Some of the lines below need repeating. Reproduce exactly those between the lines holding "At the HSE06 hybrid DFT level, monoclinic HfO2" and "At the r2SCAN meta-GGA level, tetragonal Rb2AlF5", inclusive.

[Source data]
----------------

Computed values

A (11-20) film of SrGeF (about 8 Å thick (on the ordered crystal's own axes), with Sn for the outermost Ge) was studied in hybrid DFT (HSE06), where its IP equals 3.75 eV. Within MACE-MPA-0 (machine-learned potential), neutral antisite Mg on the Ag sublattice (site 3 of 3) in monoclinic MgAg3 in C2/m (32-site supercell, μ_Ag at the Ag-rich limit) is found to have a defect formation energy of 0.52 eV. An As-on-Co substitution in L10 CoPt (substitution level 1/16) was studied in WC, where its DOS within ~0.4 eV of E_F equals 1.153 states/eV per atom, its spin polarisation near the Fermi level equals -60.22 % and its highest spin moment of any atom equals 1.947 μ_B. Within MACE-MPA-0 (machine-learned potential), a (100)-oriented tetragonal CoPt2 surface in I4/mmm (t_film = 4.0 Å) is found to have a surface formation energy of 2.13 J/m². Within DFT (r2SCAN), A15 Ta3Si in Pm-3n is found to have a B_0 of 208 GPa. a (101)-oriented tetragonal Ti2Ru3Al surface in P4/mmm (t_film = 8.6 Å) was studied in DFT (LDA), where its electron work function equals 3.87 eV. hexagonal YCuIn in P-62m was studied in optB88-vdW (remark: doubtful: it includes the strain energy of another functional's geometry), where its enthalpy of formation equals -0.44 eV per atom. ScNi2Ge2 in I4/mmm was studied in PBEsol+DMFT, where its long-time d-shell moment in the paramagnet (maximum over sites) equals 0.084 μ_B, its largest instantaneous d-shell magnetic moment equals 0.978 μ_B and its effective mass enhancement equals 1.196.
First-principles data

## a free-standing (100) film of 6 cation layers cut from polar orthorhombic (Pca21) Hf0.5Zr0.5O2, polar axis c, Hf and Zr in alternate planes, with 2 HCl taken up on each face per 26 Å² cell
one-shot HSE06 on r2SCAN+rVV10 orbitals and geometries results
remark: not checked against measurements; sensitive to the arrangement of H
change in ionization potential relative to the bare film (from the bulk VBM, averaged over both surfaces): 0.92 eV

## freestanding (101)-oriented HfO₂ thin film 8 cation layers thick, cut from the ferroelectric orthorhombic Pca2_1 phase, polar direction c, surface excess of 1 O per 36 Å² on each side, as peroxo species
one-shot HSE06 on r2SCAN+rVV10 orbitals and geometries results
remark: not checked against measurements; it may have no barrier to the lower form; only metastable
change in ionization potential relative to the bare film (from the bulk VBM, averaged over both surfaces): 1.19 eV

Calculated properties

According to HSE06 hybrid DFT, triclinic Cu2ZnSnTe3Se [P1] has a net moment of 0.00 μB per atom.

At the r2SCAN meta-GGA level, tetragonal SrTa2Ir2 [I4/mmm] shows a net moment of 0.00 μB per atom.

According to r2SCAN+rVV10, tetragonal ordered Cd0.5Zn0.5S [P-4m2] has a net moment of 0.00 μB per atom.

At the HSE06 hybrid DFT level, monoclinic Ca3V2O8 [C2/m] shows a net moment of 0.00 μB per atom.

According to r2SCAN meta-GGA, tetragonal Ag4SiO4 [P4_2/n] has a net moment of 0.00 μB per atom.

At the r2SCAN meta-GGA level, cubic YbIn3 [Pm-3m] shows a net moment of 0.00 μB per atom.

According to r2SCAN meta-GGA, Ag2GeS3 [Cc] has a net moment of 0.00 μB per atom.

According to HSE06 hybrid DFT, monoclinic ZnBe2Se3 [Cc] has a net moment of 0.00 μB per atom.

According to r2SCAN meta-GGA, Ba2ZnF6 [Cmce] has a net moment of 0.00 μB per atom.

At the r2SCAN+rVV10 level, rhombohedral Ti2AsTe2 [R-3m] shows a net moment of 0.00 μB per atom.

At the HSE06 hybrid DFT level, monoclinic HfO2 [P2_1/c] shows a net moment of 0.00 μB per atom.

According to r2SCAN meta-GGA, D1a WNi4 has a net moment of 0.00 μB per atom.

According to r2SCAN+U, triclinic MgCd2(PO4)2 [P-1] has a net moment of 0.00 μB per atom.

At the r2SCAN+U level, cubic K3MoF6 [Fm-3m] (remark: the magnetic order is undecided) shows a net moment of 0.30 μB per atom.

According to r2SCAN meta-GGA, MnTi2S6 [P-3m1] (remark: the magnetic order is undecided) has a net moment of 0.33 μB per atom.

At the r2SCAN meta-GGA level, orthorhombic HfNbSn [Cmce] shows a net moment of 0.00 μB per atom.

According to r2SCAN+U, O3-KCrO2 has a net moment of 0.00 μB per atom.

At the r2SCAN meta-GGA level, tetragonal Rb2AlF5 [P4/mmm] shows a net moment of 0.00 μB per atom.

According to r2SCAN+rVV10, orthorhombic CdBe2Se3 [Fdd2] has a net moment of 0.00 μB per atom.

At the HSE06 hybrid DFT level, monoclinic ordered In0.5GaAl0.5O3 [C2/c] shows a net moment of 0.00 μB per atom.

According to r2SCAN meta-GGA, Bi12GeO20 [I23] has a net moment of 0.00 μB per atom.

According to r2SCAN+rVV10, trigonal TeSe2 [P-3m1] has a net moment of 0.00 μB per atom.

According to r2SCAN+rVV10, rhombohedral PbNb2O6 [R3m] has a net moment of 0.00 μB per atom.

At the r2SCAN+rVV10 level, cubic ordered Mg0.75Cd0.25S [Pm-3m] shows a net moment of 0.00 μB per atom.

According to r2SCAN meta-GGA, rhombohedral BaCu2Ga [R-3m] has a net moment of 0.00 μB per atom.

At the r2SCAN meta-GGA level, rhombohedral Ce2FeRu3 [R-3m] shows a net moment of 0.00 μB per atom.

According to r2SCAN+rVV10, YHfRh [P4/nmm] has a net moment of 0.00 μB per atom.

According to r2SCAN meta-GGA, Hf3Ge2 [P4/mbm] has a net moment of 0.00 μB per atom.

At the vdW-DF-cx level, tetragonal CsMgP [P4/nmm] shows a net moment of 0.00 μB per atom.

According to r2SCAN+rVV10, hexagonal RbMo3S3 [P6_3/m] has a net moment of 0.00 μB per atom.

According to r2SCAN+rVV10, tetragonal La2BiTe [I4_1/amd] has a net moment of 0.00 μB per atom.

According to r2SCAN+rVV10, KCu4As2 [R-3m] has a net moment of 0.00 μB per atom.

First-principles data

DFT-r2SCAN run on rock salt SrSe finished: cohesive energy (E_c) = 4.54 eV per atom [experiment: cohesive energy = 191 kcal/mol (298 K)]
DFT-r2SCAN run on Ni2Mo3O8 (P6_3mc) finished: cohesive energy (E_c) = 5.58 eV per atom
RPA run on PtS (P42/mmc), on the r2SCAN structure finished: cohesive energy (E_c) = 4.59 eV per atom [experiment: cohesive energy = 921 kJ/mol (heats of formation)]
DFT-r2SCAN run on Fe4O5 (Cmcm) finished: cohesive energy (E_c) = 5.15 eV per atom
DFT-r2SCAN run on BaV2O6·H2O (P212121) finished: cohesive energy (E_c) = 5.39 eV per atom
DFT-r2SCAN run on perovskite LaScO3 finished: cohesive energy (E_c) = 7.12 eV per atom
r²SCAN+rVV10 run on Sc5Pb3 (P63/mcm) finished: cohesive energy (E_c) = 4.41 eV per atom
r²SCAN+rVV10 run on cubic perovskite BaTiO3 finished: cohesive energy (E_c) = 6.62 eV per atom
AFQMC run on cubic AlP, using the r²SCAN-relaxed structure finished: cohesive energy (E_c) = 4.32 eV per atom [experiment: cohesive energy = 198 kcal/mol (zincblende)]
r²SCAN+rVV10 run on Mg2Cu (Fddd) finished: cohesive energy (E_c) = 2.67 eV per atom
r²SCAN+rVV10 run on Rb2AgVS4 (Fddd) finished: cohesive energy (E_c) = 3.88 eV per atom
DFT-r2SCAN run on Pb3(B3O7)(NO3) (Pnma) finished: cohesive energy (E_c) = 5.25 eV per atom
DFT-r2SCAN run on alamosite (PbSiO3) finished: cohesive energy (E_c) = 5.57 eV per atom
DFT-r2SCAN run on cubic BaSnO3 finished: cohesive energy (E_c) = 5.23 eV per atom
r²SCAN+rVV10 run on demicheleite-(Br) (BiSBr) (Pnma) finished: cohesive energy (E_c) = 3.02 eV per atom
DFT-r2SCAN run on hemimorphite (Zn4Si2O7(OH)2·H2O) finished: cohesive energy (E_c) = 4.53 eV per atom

----------------

RESPONSE TO THIS TASK:
At the HSE06 hybrid DFT level, monoclinic HfO2 [P2_1/c] shows a net moment of 0.00 μB per atom.

According to r2SCAN meta-GGA, D1a WNi4 has a net moment of 0.00 μB per atom.

According to r2SCAN+U, triclinic MgCd2(PO4)2 [P-1] has a net moment of 0.00 μB per atom.

At the r2SCAN+U level, cubic K3MoF6 [Fm-3m] (remark: the magnetic order is undecided) shows a net moment of 0.30 μB per atom.

According to r2SCAN meta-GGA, MnTi2S6 [P-3m1] (remark: the magnetic order is undecided) has a net moment of 0.33 μB per atom.

At the r2SCAN meta-GGA level, orthorhombic HfNbSn [Cmce] shows a net moment of 0.00 μB per atom.

According to r2SCAN+U, O3-KCrO2 has a net moment of 0.00 μB per atom.

At the r2SCAN meta-GGA level, tetragonal Rb2AlF5 [P4/mmm] shows a net moment of 0.00 μB per atom.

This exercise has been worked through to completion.